:: Problem description ::
Every line from the first one in the listing down to the line with "C 9.484 -0.554 11.669" should be restated word for word.

:: Data ::
Si 5.206 2.78 10.783
Si 16.17 2.825 10.781
Si 21.483 2.859 10.783
Si 26.683 3 10.778
Si 31.913 2.958 10.757
C 10.66 4.62 10.767
C 5.258 4.685 10.771
C 16.08 4.714 10.778
C 21.409 4.741 10.782
C 26.677 4.843 10.788
C 31.951 4.822 10.766
Si 12.457 5.295 10.773
Si 17.847 5.355 10.778
Si 23.153 5.404 10.787
Si 28.44 5.466 10.773
C 7.082 7.219 10.76
C 12.439 7.217 10.774
C 17.805 7.25 10.777
C 23.124 7.278 10.781
C 28.433 7.325 10.773
Si 10.656 7.853 10.771
Si 16.017 7.871 10.776
Si 21.345 7.886 10.778
Si 26.656 7.922 10.776
C 10.659 9.775 10.775
C 16.007 9.767 10.777
C 21.33 9.762 10.775
C 26.645 9.777 10.769
Si 14.229 10.406 10.777
Si 19.558 10.395 10.776
Si 24.868 10.386 10.771
C 14.245 12.318 10.78
C 19.569 12.285 10.777
C 24.866 12.254 10.766
Si 16.037 12.932 10.779
Si 21.345 12.897 10.775
C 16.085 14.829 10.782
C 21.384 14.778 10.776
Si 17.886 15.452 10.782
C 17.992 17.351 10.788
Si 16.242 17.997 10.786
C 11.027 -0.533 10.994
C 9.484 -0.554 11.669
C 30.572 -0.196 12.191
Si 7.957 2.721 12.246
Si 0.498 0.324 12.321
Si 17.251 0.31 12.327
Si 22.561 0.348 12.326
Si 32.474 0.408 12.291
Si 27.546 0.567 12.316
C 6.101 2.139 12.339
C 11.695 2.122 12.299
C 17.082 2.202 12.323
C 22.388 2.234 12.322
C 32.7 2.279 12.305
C 27.563 2.376 12.325
Si 2.489 2.833 12.321
Si 13.472 2.795 12.311
Si 18.838 2.839 12.32
Si 24.11 2.9 12.318
Si 34.492 2.882 12.309
Si 29.331 2.987 12.302
C 7.962 4.644 12.281
C 13.388 4.689 12.313
C 18.752 4.725 12.318
C 24.055 4.772 12.322
C 29.313 4.841 12.312
Si 9.763 5.281 12.301
Si 15.165 5.339 12.314
Si 20.509 5.368 12.319
Si 25.794 5.446 12.324
Si 31.086 5.449 12.308
C 9.762 7.211 12.308
C 15.127 7.242 12.314
C 20.47 7.256 12.317
C 25.777 7.306 12.317
Si 7.98 7.858 12.302
Si 13.336 7.861 12.312
Si 18.687 7.877 12.316
Si 23.999 7.902 12.317
Si 29.317 7.932 12.31
C 13.333 9.77 12.314
C 18.674 9.763 12.316
C 23.986 9.766 12.311
Si 11.553 10.417 12.317
Si 16.899 10.399 12.316
Si 22.212 10.388 12.313
C 11.566 12.345 12.324
C 16.915 12.3 12.317
C 22.216 12.267 12.312
Si 18.698 12.918 12.317
Si 23.99 12.866 12.307
Si 13.363 12.954 12.322
C 18.748 14.81 12.319
C 13.402 14.86 12.327
Si 20.536 15.429 12.318
Si 15.215 15.471 12.322
C 15.313 17.373 12.327
Si 18.908 17.98 12.329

:: Task result ::
Si 5.206 2.78 10.783
Si 16.17 2.825 10.781
Si 21.483 2.859 10.783
Si 26.683 3 10.778
Si 31.913 2.958 10.757
C 10.66 4.62 10.767
C 5.258 4.685 10.771
C 16.08 4.714 10.778
C 21.409 4.741 10.782
C 26.677 4.843 10.788
C 31.951 4.822 10.766
Si 12.457 5.295 10.773
Si 17.847 5.355 10.778
Si 23.153 5.404 10.787
Si 28.44 5.466 10.773
C 7.082 7.219 10.76
C 12.439 7.217 10.774
C 17.805 7.25 10.777
C 23.124 7.278 10.781
C 28.433 7.325 10.773
Si 10.656 7.853 10.771
Si 16.017 7.871 10.776
Si 21.345 7.886 10.778
Si 26.656 7.922 10.776
C 10.659 9.775 10.775
C 16.007 9.767 10.777
C 21.33 9.762 10.775
C 26.645 9.777 10.769
Si 14.229 10.406 10.777
Si 19.558 10.395 10.776
Si 24.868 10.386 10.771
C 14.245 12.318 10.78
C 19.569 12.285 10.777
C 24.866 12.254 10.766
Si 16.037 12.932 10.779
Si 21.345 12.897 10.775
C 16.085 14.829 10.782
C 21.384 14.778 10.776
Si 17.886 15.452 10.782
C 17.992 17.351 10.788
Si 16.242 17.997 10.786
C 11.027 -0.533 10.994
C 9.484 -0.554 11.669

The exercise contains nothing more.